Wherever "barrier" shows up in the records below, copy the whole line.
====== Extracted records ======
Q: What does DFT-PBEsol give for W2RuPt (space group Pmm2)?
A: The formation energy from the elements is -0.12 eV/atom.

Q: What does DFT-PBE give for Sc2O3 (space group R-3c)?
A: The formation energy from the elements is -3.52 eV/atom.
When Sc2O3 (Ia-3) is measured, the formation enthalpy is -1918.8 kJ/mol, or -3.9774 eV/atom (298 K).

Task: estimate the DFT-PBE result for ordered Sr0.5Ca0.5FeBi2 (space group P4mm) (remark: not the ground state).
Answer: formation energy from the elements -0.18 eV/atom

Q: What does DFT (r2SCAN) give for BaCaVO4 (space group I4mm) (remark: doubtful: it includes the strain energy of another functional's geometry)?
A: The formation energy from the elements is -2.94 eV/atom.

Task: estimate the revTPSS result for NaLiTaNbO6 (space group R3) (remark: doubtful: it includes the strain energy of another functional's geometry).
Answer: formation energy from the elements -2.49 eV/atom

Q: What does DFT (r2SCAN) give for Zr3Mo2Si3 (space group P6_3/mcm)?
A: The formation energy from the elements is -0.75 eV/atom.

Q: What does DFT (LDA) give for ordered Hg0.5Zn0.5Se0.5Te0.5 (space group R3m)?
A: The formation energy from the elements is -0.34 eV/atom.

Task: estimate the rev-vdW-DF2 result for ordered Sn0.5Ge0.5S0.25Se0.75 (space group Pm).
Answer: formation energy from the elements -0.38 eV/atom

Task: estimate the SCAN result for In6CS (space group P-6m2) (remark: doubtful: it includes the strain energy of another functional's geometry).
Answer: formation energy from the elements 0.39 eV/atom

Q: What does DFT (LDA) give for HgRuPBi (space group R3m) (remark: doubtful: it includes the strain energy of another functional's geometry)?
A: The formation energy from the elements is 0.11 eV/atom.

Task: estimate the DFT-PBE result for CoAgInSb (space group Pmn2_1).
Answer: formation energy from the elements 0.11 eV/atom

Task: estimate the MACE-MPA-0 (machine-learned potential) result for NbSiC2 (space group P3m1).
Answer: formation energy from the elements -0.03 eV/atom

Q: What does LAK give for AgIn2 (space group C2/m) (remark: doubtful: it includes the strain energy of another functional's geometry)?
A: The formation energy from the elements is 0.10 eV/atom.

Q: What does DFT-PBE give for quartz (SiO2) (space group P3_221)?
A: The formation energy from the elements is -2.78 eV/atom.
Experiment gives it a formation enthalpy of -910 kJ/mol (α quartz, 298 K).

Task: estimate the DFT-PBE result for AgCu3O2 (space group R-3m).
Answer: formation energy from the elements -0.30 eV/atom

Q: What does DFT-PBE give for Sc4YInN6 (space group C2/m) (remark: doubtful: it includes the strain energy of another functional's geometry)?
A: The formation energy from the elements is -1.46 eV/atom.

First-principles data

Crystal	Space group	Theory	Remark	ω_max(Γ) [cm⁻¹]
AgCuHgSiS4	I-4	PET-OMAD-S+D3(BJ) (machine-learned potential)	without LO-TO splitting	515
======
====== Extracted records ======
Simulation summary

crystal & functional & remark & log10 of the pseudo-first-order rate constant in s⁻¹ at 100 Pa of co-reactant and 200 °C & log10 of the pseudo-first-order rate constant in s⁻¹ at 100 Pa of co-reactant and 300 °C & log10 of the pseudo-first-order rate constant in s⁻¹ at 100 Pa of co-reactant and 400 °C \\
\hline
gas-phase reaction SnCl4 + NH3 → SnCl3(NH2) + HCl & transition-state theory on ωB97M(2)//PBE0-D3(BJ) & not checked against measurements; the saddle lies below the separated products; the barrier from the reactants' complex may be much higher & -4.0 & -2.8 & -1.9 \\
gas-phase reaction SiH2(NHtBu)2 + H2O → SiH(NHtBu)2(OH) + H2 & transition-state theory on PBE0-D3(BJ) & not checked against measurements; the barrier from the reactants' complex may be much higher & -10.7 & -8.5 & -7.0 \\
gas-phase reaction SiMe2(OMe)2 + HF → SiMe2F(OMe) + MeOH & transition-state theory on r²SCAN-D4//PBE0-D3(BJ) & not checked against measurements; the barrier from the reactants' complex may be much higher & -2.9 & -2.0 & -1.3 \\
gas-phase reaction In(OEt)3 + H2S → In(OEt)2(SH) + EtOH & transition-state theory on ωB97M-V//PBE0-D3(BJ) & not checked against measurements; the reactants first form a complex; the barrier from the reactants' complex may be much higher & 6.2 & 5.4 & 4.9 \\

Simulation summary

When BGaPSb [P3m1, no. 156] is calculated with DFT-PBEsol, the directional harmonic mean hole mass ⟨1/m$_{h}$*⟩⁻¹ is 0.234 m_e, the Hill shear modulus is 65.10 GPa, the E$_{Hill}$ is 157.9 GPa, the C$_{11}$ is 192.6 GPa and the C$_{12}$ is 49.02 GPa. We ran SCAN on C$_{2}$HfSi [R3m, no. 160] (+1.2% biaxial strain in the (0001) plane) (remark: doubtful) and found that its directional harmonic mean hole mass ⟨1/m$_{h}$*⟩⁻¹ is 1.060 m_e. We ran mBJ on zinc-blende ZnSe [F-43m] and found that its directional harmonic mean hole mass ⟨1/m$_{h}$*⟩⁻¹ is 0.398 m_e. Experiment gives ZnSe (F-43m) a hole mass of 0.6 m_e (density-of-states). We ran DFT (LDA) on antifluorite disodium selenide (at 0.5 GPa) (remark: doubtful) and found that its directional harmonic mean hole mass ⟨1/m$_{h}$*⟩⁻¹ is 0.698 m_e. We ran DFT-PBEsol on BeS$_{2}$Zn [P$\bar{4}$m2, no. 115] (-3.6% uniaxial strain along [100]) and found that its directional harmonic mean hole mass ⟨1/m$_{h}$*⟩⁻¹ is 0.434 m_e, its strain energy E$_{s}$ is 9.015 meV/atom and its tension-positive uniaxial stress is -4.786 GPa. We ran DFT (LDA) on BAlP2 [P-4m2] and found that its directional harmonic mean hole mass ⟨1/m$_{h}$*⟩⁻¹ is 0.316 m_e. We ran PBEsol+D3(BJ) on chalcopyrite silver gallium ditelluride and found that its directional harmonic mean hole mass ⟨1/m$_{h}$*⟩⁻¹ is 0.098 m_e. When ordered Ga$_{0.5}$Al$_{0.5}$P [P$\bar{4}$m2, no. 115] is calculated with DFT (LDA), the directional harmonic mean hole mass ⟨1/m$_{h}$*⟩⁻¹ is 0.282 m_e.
======
§ **Exercise answer**:
gas-phase reaction SnCl4 + NH3 → SnCl3(NH2) + HCl & transition-state theory on ωB97M(2)//PBE0-D3(BJ) & not checked against measurements; the saddle lies below the separated products; the barrier from the reactants' complex may be much higher & -4.0 & -2.8 & -1.9 \\
gas-phase reaction SiH2(NHtBu)2 + H2O → SiH(NHtBu)2(OH) + H2 & transition-state theory on PBE0-D3(BJ) & not checked against measurements; the barrier from the reactants' complex may be much higher & -10.7 & -8.5 & -7.0 \\
gas-phase reaction SiMe2(OMe)2 + HF → SiMe2F(OMe) + MeOH & transition-state theory on r²SCAN-D4//PBE0-D3(BJ) & not checked against measurements; the barrier from the reactants' complex may be much higher & -2.9 & -2.0 & -1.3 \\
gas-phase reaction In(OEt)3 + H2S → In(OEt)2(SH) + EtOH & transition-state theory on ωB97M-V//PBE0-D3(BJ) & not checked against measurements; the reactants first form a complex; the barrier from the reactants' complex may be much higher & 6.2 & 5.4 & 4.9 \\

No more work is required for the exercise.